Exactly as they appear, output all of the entries.

(Dataset entries)
━━━

Calculated properties

Crystal & Space group & Case & Theory & Result & lab value \\
\hline
AgHg2GaSe4 & Cm & - & HSE & theoretical E$_{gap}$ 0.4 eV & - \\
C2 Ta1 Ti1 & I4$_1$/amd & - & r²SCAN & bulk elastic modulus 303 GPa & - \\
stannite silver zinc tin sulfide & - & temperature: 300 & GGA-PBEsol & PBEsol phonon thermal conductivity in the c direction at 300 K from the Boltzmann transport equation 1.36 W/(m·K) & - \\
CuHg2AlTe4 & I-4 & temperature: 300, mass of: Hg, mass: 65.4 & Boltzmann equation in r2SCAN+rVV10, with Hg's mass set to 65.4 & average lattice thermal conductivity at 300 K (BTE, r2SCAN) with the atomic mass of one element changed 2.10 W/(m·K); largest principal value of the r2SCAN BTE lattice thermal conductivity tensor at 300 K with the mass of one element artificially altered 2.11 W/(m·K); κ$_{lat}$ along the lowest-conductivity axis (T = 300 K, BTE, r²SCAN, mass of one atomic species changed) 2.06 W/(m·K); ratio of κ$_{ph}$ along the most conductive direction to that along the least conductive at 300 K with one element assigned a different mass (Boltzmann transport, r²SCAN meta-GGA) 1.03; isotopically pure average lattice thermal conductivity at 300 K (r2SCAN, BTE, one element's mass changed) 2.11 W/(m·K); average frequency-normalised phonon broadening at 300 K from Boltzmann transport in r2SCAN with a modified mass for one element 2.81 % & - \\
Ag2 Zn3 & C2/m & - & r2SCAN+rVV10 & total magnetic moment per atom 0.0 μB per atom & - \\
zircon lutetium orthovanadate & - & - & HSE & ion-clamped dielectric constant 3.83; frequency of the lowest Γ-point optical mode 105 cm-1; highest optical phonon frequency for q → 0 including the nonanalytic term 995 cm-1 & - \\
Ba2LaRuO6 & C2/m & - & HSE & theoretical smallest valence-to-conduction band separation at the same k-point 2.55 eV; theoretical fundamental gap including spin–orbit effects 2.41 eV & - \\
Ni1 Sc6 Te2 & P-62m & - & Meep, on r2SCAN+rVV10 & wire-grid PER at 365 nm 24.8 dB; optical transmission through the wire-grid polarizer (WGP) at 365 nm 65 % & - \\
Ga1 O9 Ta3 & Pmc2$_1$ & - & r2SCANh & theoretical smallest valence-to-conduction band separation at the same k-point 4.29 eV; mass per unit volume 8.05 g/cm^3; formation energy with respect to competing phases 101 meV/atom & - \\
N1 Si1 Ti3 & Cmcm & - & r²SCAN & mass per unit volume 4.74 g/cm^3; formation energy with respect to competing phases -38 meV/atom; cohesive energy 5.99 eV/atom; DOS at E$_F$ 0.46 per eV per atom & - \\
Au3 Cs3 P2 & R-3m & - & r2SCAN+rVV10 & shear modulus of elasticity 8 GPa; elastic modulus (E) 22 GPa & - \\
SrAl2Si2O8 & C2/c & - & HSE & theoretical E$_{gap}$ 6.6 eV & - \\
LiBC & P63/mmc & - & QSGW with the vertex & QP energy gap at the vertex-corrected QSGW level 1.87 eV; vertex-corrected QSGW direct band gap 2.19 eV & - \\
O14 Sb2 Sr3 V3 & P-1 & - & r²SCAN & shear modulus of elasticity 30 GPa; elastic modulus (E) 75 GPa & - \\
Hg1 S4 Sn1 Tl2 & I-42m & - & HSE & theoretical smallest valence-to-conduction band separation at the same k-point 1.50 eV; theoretical fundamental gap including spin–orbit effects 1.27 eV & - \\
Mg3 N4 Si1 Sr1 & I4$_1$/a & - & r2SCANh & theoretical E$_{gap}$ 3.9 eV & optical gap = 3.9 eV (tetragonal, UCr4C4-type) \\
Ca6RuO8 & Fm-3m & - & r²SCAN & largest atomic magnetic moment 1.18 μB; magnetisation μ$_{0M}$ 0.00 T & - \\
Ca1 Co1 F6 & R-3 & temperature: 300, grain: 20 & Boltzmann equation in r2SCAN+U & average frequency-normalised phonon broadening at 300 K from r2SCAN+U Boltzmann transport calculations 6.28 %; wave-like tunneling fraction of the lattice thermal conductivity at 300 K from the Boltzmann transport equation with r2SCAN+U 19.87 % & - \\
AuSbSe & Pca21 & - & phonons at Γ and the response to a field (r2SCAN+D4) & AMSET input static dielectric constant ε$_0$ 19.3; effective phonon energy for polar optical scattering 16 meV & - \\
Ba3 Cd1 O1 & I4/mcm & - & r2SCAN+rVV10 & theoretical E$_{gap}$ 0.0 eV & - \\
AgGa3As2Se2 & P-4m2 & - & perturbation theory (r2SCAN) & ε$_∞$ used in AMSET 9.9 & - \\
bismuth niobate & Pnna & - & AMSET without the carriers' screening of phonons (r2SCAN's bands fitted to HSE06's, with spin-orbit coupling) & AMSET hole drift mobility at T = 600 K 1 cm²/Vs; p-type PF_max (AMSET, 600 K) 3.9 μW/(cm K²); S (AMSET, p = 10¹⁹ cm⁻³, T = 600 K) 523 uV/K; p-type zT_max at 600 K for an assumed κ$_{lat}$ 0.21; AMSET hole mobility along the second-best axis at 600 K 1 cm²/Vs; Fröhlich scattering rate for holes in the pristine material at 600 K 532.7 per ps & - \\
Cl1 La1 O4 W1 & Pnma & - & r²SCAN & total magnetic moment per atom 0.0 μB per atom & - \\
Y2Rh3Ga5 & Ibam & (010) surface & r²SCAN & surface energy σ 1.4 J/m^2 & - \\
Ba3 O9 Ru2 Zr1(10-12) surface & P6$_3$/mmc & - & r²SCAN & surface energy σ 1.3 J/m^2 & - \\
Ni2 O9 V4 & Cc & - & Meep, on r2SCAN+U with the gap of HSE06 & wire-grid PER at 248 nm 20.8 dB; optical transmission through the wire-grid polarizer (WGP) at 248 nm 53 % & - \\
ordered As$_2$Te$_{1.5}$Se$_{1.5}$ & R3m & - & AMSET without the carriers' screening of phonons (r2SCAN's bands fitted to HSE06's, with spin-orbit coupling) & doping-optimised p-type AMSET power factor along the most favourable axis at 600 K 21.3 μW/(cm K²); σ (p = 10¹⁹ cm⁻³, 600 K, AMSET) 25 S/cm; AMSET-calculated mobility at 600 K for a hole concentration of 10¹⁹ cm⁻³ 15 cm²/Vs & - \\
In1 Pd5 Se1 & P4/mmm & - & r2SCAN+rVV10 & ΔE$_f$ -0.4 eV/atom & - \\
Ga2 Zr3 & P4/mbm & - & r²SCAN & largest atomic magnetic moment 0.57 μB; magnetisation μ$_{0M}$ 0.00 T; magnitude of the spin polarization at the Fermi level 0.00 %; energy gain of the FM state over the most stable alternative spin configuration -37 meV per magnetic atom & - \\
stannite-type Cu$_2$CdSiTe$_4$ & - & - & Boltzmann equation in r2SCAN+rVV10 & lattice thermal conductivity anisotropy ratio κ$_{max}$/κ$_{min}$ at 300 K (BTE, r2SCAN) 1.28; lowest directional κ$_L$ at 300 K (r2SCAN, phonon BTE) 4.25 W/(m·K); mode-averaged phonon linewidth normalized by frequency at 300 K in r2SCAN with van der Waals corrections 1.6 %; directionally averaged lattice thermal conductivity κ$_L$ at 300 K from the r2SCAN phonon BTE 5.04 W/(m·K) & - \\
Ca2CoTaO6 & P21/c & - & r2SCAN+U & atomic volume 11 Å³ per atom & - \\
Ag1 Se2(100) surface & Pa-3 & - & r2SCAN+rVV10 & surface energy σ 0.4 J/m^2 & - \\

━━━

§ **Answer**:
Calculated properties

Crystal & Space group & Case & Theory & Result & lab value \\
\hline
AgHg2GaSe4 & Cm & - & HSE & theoretical E$_{gap}$ 0.4 eV & - \\
C2 Ta1 Ti1 & I4$_1$/amd & - & r²SCAN & bulk elastic modulus 303 GPa & - \\
stannite silver zinc tin sulfide & - & temperature: 300 & GGA-PBEsol & PBEsol phonon thermal conductivity in the c direction at 300 K from the Boltzmann transport equation 1.36 W/(m·K) & - \\
CuHg2AlTe4 & I-4 & temperature: 300, mass of: Hg, mass: 65.4 & Boltzmann equation in r2SCAN+rVV10, with Hg's mass set to 65.4 & average lattice thermal conductivity at 300 K (BTE, r2SCAN) with the atomic mass of one element changed 2.10 W/(m·K); largest principal value of the r2SCAN BTE lattice thermal conductivity tensor at 300 K with the mass of one element artificially altered 2.11 W/(m·K); κ$_{lat}$ along the lowest-conductivity axis (T = 300 K, BTE, r²SCAN, mass of one atomic species changed) 2.06 W/(m·K); ratio of κ$_{ph}$ along the most conductive direction to that along the least conductive at 300 K with one element assigned a different mass (Boltzmann transport, r²SCAN meta-GGA) 1.03; isotopically pure average lattice thermal conductivity at 300 K (r2SCAN, BTE, one element's mass changed) 2.11 W/(m·K); average frequency-normalised phonon broadening at 300 K from Boltzmann transport in r2SCAN with a modified mass for one element 2.81 % & - \\
Ag2 Zn3 & C2/m & - & r2SCAN+rVV10 & total magnetic moment per atom 0.0 μB per atom & - \\
zircon lutetium orthovanadate & - & - & HSE & ion-clamped dielectric constant 3.83; frequency of the lowest Γ-point optical mode 105 cm-1; highest optical phonon frequency for q → 0 including the nonanalytic term 995 cm-1 & - \\
Ba2LaRuO6 & C2/m & - & HSE & theoretical smallest valence-to-conduction band separation at the same k-point 2.55 eV; theoretical fundamental gap including spin–orbit effects 2.41 eV & - \\
Ni1 Sc6 Te2 & P-62m & - & Meep, on r2SCAN+rVV10 & wire-grid PER at 365 nm 24.8 dB; optical transmission through the wire-grid polarizer (WGP) at 365 nm 65 % & - \\
Ga1 O9 Ta3 & Pmc2$_1$ & - & r2SCANh & theoretical smallest valence-to-conduction band separation at the same k-point 4.29 eV; mass per unit volume 8.05 g/cm^3; formation energy with respect to competing phases 101 meV/atom & - \\
N1 Si1 Ti3 & Cmcm & - & r²SCAN & mass per unit volume 4.74 g/cm^3; formation energy with respect to competing phases -38 meV/atom; cohesive energy 5.99 eV/atom; DOS at E$_F$ 0.46 per eV per atom & - \\
Au3 Cs3 P2 & R-3m & - & r2SCAN+rVV10 & shear modulus of elasticity 8 GPa; elastic modulus (E) 22 GPa & - \\
SrAl2Si2O8 & C2/c & - & HSE & theoretical E$_{gap}$ 6.6 eV & - \\
LiBC & P63/mmc & - & QSGW with the vertex & QP energy gap at the vertex-corrected QSGW level 1.87 eV; vertex-corrected QSGW direct band gap 2.19 eV & - \\
O14 Sb2 Sr3 V3 & P-1 & - & r²SCAN & shear modulus of elasticity 30 GPa; elastic modulus (E) 75 GPa & - \\
Hg1 S4 Sn1 Tl2 & I-42m & - & HSE & theoretical smallest valence-to-conduction band separation at the same k-point 1.50 eV; theoretical fundamental gap including spin–orbit effects 1.27 eV & - \\
Mg3 N4 Si1 Sr1 & I4$_1$/a & - & r2SCANh & theoretical E$_{gap}$ 3.9 eV & optical gap = 3.9 eV (tetragonal, UCr4C4-type) \\
Ca6RuO8 & Fm-3m & - & r²SCAN & largest atomic magnetic moment 1.18 μB; magnetisation μ$_{0M}$ 0.00 T & - \\
Ca1 Co1 F6 & R-3 & temperature: 300, grain: 20 & Boltzmann equation in r2SCAN+U & average frequency-normalised phonon broadening at 300 K from r2SCAN+U Boltzmann transport calculations 6.28 %; wave-like tunneling fraction of the lattice thermal conductivity at 300 K from the Boltzmann transport equation with r2SCAN+U 19.87 % & - \\
AuSbSe & Pca21 & - & phonons at Γ and the response to a field (r2SCAN+D4) & AMSET input static dielectric constant ε$_0$ 19.3; effective phonon energy for polar optical scattering 16 meV & - \\
Ba3 Cd1 O1 & I4/mcm & - & r2SCAN+rVV10 & theoretical E$_{gap}$ 0.0 eV & - \\
AgGa3As2Se2 & P-4m2 & - & perturbation theory (r2SCAN) & ε$_∞$ used in AMSET 9.9 & - \\
bismuth niobate & Pnna & - & AMSET without the carriers' screening of phonons (r2SCAN's bands fitted to HSE06's, with spin-orbit coupling) & AMSET hole drift mobility at T = 600 K 1 cm²/Vs; p-type PF_max (AMSET, 600 K) 3.9 μW/(cm K²); S (AMSET, p = 10¹⁹ cm⁻³, T = 600 K) 523 uV/K; p-type zT_max at 600 K for an assumed κ$_{lat}$ 0.21; AMSET hole mobility along the second-best axis at 600 K 1 cm²/Vs; Fröhlich scattering rate for holes in the pristine material at 600 K 532.7 per ps & - \\
Cl1 La1 O4 W1 & Pnma & - & r²SCAN & total magnetic moment per atom 0.0 μB per atom & - \\
Y2Rh3Ga5 & Ibam & (010) surface & r²SCAN & surface energy σ 1.4 J/m^2 & - \\
Ba3 O9 Ru2 Zr1(10-12) surface & P6$_3$/mmc & - & r²SCAN & surface energy σ 1.3 J/m^2 & - \\
Ni2 O9 V4 & Cc & - & Meep, on r2SCAN+U with the gap of HSE06 & wire-grid PER at 248 nm 20.8 dB; optical transmission through the wire-grid polarizer (WGP) at 248 nm 53 % & - \\
ordered As$_2$Te$_{1.5}$Se$_{1.5}$ & R3m & - & AMSET without the carriers' screening of phonons (r2SCAN's bands fitted to HSE06's, with spin-orbit coupling) & doping-optimised p-type AMSET power factor along the most favourable axis at 600 K 21.3 μW/(cm K²); σ (p = 10¹⁹ cm⁻³, 600 K, AMSET) 25 S/cm; AMSET-calculated mobility at 600 K for a hole concentration of 10¹⁹ cm⁻³ 15 cm²/Vs & - \\
In1 Pd5 Se1 & P4/mmm & - & r2SCAN+rVV10 & ΔE$_f$ -0.4 eV/atom & - \\
Ga2 Zr3 & P4/mbm & - & r²SCAN & largest atomic magnetic moment 0.57 μB; magnetisation μ$_{0M}$ 0.00 T; magnitude of the spin polarization at the Fermi level 0.00 %; energy gain of the FM state over the most stable alternative spin configuration -37 meV per magnetic atom & - \\
stannite-type Cu$_2$CdSiTe$_4$ & - & - & Boltzmann equation in r2SCAN+rVV10 & lattice thermal conductivity anisotropy ratio κ$_{max}$/κ$_{min}$ at 300 K (BTE, r2SCAN) 1.28; lowest directional κ$_L$ at 300 K (r2SCAN, phonon BTE) 4.25 W/(m·K); mode-averaged phonon linewidth normalized by frequency at 300 K in r2SCAN with van der Waals corrections 1.6 %; directionally averaged lattice thermal conductivity κ$_L$ at 300 K from the r2SCAN phonon BTE 5.04 W/(m·K) & - \\
Ca2CoTaO6 & P21/c & - & r2SCAN+U & atomic volume 11 Å³ per atom & - \\
Ag1 Se2(100) surface & Pa-3 & - & r2SCAN+rVV10 & surface energy σ 0.4 J/m^2 & - \\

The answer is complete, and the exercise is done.